Copy the data below in full, exactly as it appears.

BEGIN

{"compound": "LiThCu4", "space_group": "Cmmm", "system": "(120) surface", "method": "ML-r2SCAN meta-GGA", "specific surface energy [J/m2]": 1.28}
{"compound": "Co32Fe25Ta24B19 metallic glass", "method": "ML-r2SCAN meta-GGA", "remark": "a learned potential made the glass", "formation energy per atom [eV/atom]": -0.03}
{"compound": "Ag2PS3", "space_group": "P21/c", "system": "neutral S vacancy, S-rich", "method": "ML-r2SCAN meta-GGA", "defect formation enthalpy ΔHf [eV]": 1.25}
{"compound": "orthorhombic ordered Sn0.25Ge0.75Se", "space_group": "Pmn2_1", "system": "substitutional chromium impurity at the germanium site", "method": "an ML model of the study of a defect (r2SCAN, against HSE06's band edges)", "remark": "further charges may be stable", "defect formation energy for a midgap Fermi level, minimized over the allowed atomic chemical potentials [eV]": 0.91}
{"compound": "monoclinic yttrium polyphosphate", "space_group": "Cc", "method": "ML-r2SCAN meta-GGA", "me* [m_0]": 0.58}
{"compound": "W82Ta18 metallic glass", "method": "ML-r2SCAN meta-GGA", "remark": "a learned potential made the glass; the modulus is about 15% above a fully relaxed glass's", "Young's modulus of elasticity [GPa]": 215}
{"compound": "tetragonal Ta6ZrRh", "space_group": "I4/mmm", "method": "ML-r2SCAN meta-GGA", "rigidity modulus [GPa]": 69}
{"compound": "monoclinic Zr2I3", "space_group": "C2/m", "system": "(2 0 1) surface plane", "method": "ML-DFT (PBEsol)", "WF [eV]": 3.81}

END

TASK ANSWER:
{"compound": "LiThCu4", "space_group": "Cmmm", "system": "(120) surface", "method": "ML-r2SCAN meta-GGA", "specific surface energy [J/m2]": 1.28}
{"compound": "Co32Fe25Ta24B19 metallic glass", "method": "ML-r2SCAN meta-GGA", "remark": "a learned potential made the glass", "formation energy per atom [eV/atom]": -0.03}
{"compound": "Ag2PS3", "space_group": "P21/c", "system": "neutral S vacancy, S-rich", "method": "ML-r2SCAN meta-GGA", "defect formation enthalpy ΔHf [eV]": 1.25}
{"compound": "orthorhombic ordered Sn0.25Ge0.75Se", "space_group": "Pmn2_1", "system": "substitutional chromium impurity at the germanium site", "method": "an ML model of the study of a defect (r2SCAN, against HSE06's band edges)", "remark": "further charges may be stable", "defect formation energy for a midgap Fermi level, minimized over the allowed atomic chemical potentials [eV]": 0.91}
{"compound": "monoclinic yttrium polyphosphate", "space_group": "Cc", "method": "ML-r2SCAN meta-GGA", "me* [m_0]": 0.58}
{"compound": "W82Ta18 metallic glass", "method": "ML-r2SCAN meta-GGA", "remark": "a learned potential made the glass; the modulus is about 15% above a fully relaxed glass's", "Young's modulus of elasticity [GPa]": 215}
{"compound": "tetragonal Ta6ZrRh", "space_group": "I4/mmm", "method": "ML-r2SCAN meta-GGA", "rigidity modulus [GPa]": 69}
{"compound": "monoclinic Zr2I3", "space_group": "C2/m", "system": "(2 0 1) surface plane", "method": "ML-DFT (PBEsol)", "WF [eV]": 3.81}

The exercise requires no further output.